**About this exercise**
Write out exactly the lines of the entries below from the one holding "Mg7ZnS8 in Cmmm, neutral" to the one holding "1T-HfS2 in P-3m1, sulfur-site", inclusive, and leave out all other lines.

[Supplied material]

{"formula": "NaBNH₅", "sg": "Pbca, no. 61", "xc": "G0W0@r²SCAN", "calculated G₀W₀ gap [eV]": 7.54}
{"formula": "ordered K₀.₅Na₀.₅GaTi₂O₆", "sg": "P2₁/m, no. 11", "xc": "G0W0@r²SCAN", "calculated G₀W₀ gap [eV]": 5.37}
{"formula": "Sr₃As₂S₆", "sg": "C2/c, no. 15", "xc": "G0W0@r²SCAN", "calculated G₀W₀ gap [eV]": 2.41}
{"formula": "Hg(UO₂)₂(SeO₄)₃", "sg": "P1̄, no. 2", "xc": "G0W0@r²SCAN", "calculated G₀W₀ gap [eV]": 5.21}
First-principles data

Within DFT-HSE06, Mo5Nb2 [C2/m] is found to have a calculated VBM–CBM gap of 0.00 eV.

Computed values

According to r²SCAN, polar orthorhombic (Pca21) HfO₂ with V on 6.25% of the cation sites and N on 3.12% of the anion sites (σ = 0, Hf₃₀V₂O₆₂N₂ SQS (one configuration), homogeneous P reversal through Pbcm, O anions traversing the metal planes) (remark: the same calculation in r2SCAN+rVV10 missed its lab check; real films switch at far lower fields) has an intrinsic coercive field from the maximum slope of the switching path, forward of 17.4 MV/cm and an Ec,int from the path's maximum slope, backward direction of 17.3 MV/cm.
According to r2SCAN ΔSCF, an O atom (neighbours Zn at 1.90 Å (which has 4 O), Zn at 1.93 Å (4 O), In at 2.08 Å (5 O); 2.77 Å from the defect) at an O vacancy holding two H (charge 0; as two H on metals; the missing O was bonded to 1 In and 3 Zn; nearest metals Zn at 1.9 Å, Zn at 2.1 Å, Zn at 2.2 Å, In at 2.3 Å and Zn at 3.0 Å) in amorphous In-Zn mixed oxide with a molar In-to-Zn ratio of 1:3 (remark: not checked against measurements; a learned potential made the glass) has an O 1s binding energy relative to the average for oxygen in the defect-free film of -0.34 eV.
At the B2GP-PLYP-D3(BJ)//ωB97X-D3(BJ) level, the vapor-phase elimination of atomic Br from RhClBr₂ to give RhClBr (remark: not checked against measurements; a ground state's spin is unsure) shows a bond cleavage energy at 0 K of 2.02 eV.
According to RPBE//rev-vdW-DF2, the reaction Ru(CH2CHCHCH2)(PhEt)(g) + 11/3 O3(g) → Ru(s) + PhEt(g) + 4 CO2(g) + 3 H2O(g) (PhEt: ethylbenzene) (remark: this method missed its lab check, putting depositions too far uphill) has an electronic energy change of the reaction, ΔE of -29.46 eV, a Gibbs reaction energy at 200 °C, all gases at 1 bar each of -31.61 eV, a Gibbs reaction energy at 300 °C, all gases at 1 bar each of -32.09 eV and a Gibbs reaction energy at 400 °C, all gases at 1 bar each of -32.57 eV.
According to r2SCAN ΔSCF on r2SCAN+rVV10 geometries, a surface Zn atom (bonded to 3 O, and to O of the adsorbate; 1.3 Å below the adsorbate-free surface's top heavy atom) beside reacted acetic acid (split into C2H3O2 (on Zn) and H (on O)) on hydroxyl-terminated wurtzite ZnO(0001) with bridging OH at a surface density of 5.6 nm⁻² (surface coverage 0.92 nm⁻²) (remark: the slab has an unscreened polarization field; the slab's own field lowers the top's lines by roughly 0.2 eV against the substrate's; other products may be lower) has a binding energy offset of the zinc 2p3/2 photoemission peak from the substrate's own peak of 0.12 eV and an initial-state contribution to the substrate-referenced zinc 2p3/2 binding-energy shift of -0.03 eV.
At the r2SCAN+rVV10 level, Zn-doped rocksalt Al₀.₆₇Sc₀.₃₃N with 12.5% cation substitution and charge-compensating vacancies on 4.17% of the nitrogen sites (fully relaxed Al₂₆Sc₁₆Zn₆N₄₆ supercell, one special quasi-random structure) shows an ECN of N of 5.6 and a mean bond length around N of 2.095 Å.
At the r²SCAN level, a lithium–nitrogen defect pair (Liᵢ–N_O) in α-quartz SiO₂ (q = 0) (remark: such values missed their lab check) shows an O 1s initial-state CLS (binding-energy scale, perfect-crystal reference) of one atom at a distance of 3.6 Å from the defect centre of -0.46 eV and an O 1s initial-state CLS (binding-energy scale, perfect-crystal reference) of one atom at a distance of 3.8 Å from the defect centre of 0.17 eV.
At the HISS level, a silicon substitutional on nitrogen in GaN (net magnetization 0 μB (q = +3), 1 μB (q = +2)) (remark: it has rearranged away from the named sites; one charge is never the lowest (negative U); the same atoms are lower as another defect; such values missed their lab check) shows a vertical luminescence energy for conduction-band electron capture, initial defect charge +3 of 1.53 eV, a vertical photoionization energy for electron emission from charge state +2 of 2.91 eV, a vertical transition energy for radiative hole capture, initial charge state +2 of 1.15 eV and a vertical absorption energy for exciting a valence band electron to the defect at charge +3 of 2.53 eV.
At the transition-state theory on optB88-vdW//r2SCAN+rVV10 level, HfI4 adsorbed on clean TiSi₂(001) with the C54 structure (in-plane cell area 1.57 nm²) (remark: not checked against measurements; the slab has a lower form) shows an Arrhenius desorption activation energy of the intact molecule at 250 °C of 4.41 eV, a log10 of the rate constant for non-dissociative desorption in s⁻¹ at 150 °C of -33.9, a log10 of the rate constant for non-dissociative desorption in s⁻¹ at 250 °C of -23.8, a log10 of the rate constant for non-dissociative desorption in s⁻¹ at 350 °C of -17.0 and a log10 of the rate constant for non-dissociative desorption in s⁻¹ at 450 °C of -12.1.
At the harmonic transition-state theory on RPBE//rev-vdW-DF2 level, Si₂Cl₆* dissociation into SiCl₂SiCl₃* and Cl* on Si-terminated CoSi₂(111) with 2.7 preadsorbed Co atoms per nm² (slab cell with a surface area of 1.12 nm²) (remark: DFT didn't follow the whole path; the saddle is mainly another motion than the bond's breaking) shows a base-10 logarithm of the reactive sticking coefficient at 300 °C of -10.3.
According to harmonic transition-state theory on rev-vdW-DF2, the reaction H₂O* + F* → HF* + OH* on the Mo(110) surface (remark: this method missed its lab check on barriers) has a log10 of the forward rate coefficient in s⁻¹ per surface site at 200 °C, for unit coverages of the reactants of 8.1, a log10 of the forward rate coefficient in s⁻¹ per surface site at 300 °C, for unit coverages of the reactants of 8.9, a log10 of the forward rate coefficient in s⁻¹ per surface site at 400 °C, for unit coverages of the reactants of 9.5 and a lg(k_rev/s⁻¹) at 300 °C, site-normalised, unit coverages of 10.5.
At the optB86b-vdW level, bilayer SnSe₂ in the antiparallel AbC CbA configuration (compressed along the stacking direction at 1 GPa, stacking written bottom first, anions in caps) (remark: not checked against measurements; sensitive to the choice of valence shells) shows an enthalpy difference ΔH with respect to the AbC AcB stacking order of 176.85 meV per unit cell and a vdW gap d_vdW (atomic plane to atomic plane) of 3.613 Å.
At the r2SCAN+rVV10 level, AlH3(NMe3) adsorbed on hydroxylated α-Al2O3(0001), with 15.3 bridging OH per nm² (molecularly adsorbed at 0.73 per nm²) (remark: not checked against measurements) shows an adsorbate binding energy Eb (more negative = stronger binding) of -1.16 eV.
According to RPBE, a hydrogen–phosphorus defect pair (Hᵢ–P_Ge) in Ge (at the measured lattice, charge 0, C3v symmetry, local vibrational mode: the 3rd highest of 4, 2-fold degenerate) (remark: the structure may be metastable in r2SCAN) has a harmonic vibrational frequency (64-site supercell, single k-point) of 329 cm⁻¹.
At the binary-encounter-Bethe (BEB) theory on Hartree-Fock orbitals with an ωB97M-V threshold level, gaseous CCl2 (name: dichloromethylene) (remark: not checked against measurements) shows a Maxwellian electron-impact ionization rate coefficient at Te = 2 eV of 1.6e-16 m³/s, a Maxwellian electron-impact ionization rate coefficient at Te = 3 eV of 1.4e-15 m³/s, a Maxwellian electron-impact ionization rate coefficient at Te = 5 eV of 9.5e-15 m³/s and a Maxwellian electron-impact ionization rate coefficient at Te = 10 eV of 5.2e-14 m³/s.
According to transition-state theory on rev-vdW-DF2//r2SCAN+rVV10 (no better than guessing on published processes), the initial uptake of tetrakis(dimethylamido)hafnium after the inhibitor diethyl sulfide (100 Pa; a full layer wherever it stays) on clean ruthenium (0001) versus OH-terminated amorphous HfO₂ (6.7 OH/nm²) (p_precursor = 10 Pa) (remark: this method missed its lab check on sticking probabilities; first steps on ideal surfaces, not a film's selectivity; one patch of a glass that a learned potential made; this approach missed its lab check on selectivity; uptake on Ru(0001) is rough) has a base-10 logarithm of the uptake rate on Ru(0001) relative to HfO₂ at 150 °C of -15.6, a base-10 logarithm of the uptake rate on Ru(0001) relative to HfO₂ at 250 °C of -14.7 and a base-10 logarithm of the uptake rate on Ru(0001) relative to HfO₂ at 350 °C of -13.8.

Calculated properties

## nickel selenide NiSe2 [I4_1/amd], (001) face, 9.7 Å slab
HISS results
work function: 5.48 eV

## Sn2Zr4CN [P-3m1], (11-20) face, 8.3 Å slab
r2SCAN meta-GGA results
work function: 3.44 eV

[/Supplied material]
[Supplied material]

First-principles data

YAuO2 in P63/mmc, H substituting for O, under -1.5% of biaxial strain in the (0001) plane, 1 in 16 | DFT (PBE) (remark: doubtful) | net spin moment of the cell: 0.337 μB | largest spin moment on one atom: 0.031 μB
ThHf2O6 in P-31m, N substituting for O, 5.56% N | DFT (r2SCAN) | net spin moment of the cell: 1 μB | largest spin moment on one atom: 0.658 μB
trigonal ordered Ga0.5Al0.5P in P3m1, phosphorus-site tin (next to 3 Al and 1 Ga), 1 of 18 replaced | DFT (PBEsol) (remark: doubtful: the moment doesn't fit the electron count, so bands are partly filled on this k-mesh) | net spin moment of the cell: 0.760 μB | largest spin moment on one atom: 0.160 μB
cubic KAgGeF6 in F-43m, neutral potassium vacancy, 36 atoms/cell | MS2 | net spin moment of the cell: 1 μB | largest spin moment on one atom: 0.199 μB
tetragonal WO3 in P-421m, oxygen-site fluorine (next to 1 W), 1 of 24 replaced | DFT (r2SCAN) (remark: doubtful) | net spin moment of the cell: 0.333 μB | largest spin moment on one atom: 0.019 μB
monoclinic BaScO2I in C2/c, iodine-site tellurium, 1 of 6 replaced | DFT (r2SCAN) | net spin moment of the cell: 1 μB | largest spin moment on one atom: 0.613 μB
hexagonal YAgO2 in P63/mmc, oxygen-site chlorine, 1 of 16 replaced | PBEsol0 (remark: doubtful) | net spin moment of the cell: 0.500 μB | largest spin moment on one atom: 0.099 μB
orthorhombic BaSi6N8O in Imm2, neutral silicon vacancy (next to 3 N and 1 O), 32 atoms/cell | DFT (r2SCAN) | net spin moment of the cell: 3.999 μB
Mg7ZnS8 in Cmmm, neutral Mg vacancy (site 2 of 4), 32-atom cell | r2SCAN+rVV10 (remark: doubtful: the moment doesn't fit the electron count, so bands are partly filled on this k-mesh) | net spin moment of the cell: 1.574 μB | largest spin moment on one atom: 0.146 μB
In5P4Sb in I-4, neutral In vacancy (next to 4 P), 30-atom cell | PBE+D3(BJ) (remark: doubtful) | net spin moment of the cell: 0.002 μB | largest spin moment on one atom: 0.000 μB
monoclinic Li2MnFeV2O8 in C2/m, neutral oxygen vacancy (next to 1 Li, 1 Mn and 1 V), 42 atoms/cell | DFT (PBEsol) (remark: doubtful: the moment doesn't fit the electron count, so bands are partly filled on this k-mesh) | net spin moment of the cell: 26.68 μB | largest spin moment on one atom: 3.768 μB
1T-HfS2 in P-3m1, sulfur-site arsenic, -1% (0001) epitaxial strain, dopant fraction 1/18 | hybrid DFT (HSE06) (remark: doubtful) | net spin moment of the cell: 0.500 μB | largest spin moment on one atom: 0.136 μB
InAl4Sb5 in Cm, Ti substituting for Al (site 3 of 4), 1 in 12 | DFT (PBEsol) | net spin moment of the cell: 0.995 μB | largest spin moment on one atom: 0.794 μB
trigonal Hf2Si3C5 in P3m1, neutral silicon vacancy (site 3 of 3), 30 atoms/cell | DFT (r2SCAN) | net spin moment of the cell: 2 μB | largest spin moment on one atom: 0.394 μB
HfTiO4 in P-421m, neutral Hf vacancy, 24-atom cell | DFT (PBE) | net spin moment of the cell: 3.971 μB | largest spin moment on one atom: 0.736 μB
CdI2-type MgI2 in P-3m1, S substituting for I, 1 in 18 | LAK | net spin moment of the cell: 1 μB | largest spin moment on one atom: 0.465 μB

[/Supplied material]

**Your solution**
Mg7ZnS8 in Cmmm, neutral Mg vacancy (site 2 of 4), 32-atom cell | r2SCAN+rVV10 (remark: doubtful: the moment doesn't fit the electron count, so bands are partly filled on this k-mesh) | net spin moment of the cell: 1.574 μB | largest spin moment on one atom: 0.146 μB
In5P4Sb in I-4, neutral In vacancy (next to 4 P), 30-atom cell | PBE+D3(BJ) (remark: doubtful) | net spin moment of the cell: 0.002 μB | largest spin moment on one atom: 0.000 μB
monoclinic Li2MnFeV2O8 in C2/m, neutral oxygen vacancy (next to 1 Li, 1 Mn and 1 V), 42 atoms/cell | DFT (PBEsol) (remark: doubtful: the moment doesn't fit the electron count, so bands are partly filled on this k-mesh) | net spin moment of the cell: 26.68 μB | largest spin moment on one atom: 3.768 μB
1T-HfS2 in P-3m1, sulfur-site arsenic, -1% (0001) epitaxial strain, dopant fraction 1/18 | hybrid DFT (HSE06) (remark: doubtful) | net spin moment of the cell: 0.500 μB | largest spin moment on one atom: 0.136 μB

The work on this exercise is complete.